- DIRECTIONS:
In the entries that follow, find the line containing "16. W₂S₃Se, atomically"; from there, copy every line exactly through the line containing "22. VOBr, atomically".

- DATASET RECORDS:
──────
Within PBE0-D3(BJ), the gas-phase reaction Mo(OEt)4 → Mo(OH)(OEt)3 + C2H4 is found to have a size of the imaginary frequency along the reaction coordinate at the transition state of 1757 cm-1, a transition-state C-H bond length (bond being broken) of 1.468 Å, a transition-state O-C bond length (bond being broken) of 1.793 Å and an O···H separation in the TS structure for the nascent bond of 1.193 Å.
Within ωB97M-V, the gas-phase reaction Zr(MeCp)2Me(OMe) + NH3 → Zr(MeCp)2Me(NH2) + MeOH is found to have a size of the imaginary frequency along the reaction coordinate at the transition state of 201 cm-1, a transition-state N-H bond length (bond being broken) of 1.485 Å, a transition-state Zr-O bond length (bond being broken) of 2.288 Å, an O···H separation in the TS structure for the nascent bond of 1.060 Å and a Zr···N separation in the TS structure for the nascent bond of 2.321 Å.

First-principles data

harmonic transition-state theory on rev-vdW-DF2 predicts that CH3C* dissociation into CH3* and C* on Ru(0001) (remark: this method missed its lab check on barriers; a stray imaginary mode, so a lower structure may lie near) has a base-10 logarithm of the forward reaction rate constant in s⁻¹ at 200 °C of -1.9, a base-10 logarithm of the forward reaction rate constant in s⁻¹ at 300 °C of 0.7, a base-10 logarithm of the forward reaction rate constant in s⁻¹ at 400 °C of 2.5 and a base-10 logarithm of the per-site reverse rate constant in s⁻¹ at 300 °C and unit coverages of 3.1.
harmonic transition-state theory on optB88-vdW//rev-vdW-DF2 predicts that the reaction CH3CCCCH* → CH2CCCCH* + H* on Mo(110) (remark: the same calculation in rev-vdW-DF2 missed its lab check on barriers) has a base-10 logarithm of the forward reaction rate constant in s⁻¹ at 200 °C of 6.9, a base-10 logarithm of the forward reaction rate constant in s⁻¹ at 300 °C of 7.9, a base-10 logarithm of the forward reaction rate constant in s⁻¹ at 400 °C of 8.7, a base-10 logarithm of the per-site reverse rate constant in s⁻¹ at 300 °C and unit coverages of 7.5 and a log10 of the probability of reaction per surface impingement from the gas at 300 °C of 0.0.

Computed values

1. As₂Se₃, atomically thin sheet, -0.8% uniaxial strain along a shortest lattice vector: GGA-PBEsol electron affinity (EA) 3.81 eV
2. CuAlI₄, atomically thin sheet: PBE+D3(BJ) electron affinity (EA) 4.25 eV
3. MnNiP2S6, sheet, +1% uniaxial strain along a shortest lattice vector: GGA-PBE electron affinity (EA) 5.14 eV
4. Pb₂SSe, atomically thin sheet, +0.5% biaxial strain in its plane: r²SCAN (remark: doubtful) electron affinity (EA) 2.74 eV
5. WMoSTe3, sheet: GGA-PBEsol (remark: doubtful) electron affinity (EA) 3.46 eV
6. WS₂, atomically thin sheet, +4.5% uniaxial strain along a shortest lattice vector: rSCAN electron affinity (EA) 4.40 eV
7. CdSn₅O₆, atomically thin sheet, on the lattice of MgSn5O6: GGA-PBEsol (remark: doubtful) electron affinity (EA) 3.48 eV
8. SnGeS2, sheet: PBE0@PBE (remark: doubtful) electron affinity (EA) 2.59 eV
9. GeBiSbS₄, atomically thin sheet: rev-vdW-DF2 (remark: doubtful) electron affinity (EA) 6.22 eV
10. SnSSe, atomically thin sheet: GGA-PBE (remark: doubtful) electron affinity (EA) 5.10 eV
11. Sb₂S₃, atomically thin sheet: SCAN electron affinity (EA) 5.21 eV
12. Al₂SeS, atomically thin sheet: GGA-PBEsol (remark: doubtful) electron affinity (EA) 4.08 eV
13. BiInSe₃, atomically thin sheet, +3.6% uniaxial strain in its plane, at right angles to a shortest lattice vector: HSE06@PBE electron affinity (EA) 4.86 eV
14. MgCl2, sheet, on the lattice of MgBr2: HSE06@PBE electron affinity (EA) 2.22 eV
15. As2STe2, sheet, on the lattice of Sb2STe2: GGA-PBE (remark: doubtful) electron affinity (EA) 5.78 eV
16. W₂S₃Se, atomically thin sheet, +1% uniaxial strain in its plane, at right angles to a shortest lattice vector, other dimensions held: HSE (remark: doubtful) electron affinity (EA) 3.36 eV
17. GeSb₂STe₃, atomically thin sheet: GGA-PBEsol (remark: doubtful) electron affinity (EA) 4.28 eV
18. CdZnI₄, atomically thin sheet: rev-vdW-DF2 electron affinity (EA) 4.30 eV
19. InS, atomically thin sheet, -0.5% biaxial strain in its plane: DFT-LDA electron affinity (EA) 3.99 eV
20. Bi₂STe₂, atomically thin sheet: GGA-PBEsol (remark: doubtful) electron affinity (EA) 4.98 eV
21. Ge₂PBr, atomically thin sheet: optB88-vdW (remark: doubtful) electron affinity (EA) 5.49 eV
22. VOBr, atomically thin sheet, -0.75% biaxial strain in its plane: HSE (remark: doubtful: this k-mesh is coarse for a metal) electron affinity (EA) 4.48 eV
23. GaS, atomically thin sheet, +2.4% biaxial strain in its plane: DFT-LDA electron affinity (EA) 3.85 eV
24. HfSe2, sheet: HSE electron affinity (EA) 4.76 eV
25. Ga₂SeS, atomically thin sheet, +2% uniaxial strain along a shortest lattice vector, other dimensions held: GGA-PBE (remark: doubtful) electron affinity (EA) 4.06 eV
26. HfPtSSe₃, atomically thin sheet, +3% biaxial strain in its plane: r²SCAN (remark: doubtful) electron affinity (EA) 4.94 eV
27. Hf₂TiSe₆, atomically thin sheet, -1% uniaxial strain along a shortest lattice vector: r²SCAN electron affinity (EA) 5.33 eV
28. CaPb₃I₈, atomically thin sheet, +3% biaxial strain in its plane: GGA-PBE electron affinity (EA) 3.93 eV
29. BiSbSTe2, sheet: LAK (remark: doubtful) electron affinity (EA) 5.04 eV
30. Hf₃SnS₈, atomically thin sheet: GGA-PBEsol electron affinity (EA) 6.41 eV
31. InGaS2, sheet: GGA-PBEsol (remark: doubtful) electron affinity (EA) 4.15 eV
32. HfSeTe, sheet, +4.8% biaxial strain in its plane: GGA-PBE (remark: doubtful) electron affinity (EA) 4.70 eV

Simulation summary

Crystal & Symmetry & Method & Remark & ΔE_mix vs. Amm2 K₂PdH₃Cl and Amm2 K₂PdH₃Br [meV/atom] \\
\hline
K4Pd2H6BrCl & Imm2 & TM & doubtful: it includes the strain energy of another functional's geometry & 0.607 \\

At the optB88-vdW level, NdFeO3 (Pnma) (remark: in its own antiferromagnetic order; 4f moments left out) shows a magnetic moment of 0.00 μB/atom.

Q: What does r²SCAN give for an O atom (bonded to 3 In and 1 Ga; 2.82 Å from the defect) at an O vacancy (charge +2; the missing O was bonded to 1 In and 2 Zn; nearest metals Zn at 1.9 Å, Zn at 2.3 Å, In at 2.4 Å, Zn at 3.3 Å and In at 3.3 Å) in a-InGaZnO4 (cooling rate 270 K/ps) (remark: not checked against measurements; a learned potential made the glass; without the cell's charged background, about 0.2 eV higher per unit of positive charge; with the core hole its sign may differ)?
──────
- SOLUTION TO THIS TASK:
16. W₂S₃Se, atomically thin sheet, +1% uniaxial strain in its plane, at right angles to a shortest lattice vector, other dimensions held: HSE (remark: doubtful) electron affinity (EA) 3.36 eV
17. GeSb₂STe₃, atomically thin sheet: GGA-PBEsol (remark: doubtful) electron affinity (EA) 4.28 eV
18. CdZnI₄, atomically thin sheet: rev-vdW-DF2 electron affinity (EA) 4.30 eV
19. InS, atomically thin sheet, -0.5% biaxial strain in its plane: DFT-LDA electron affinity (EA) 3.99 eV
20. Bi₂STe₂, atomically thin sheet: GGA-PBEsol (remark: doubtful) electron affinity (EA) 4.98 eV
21. Ge₂PBr, atomically thin sheet: optB88-vdW (remark: doubtful) electron affinity (EA) 5.49 eV
22. VOBr, atomically thin sheet, -0.75% biaxial strain in its plane: HSE (remark: doubtful: this k-mesh is coarse for a metal) electron affinity (EA) 4.48 eV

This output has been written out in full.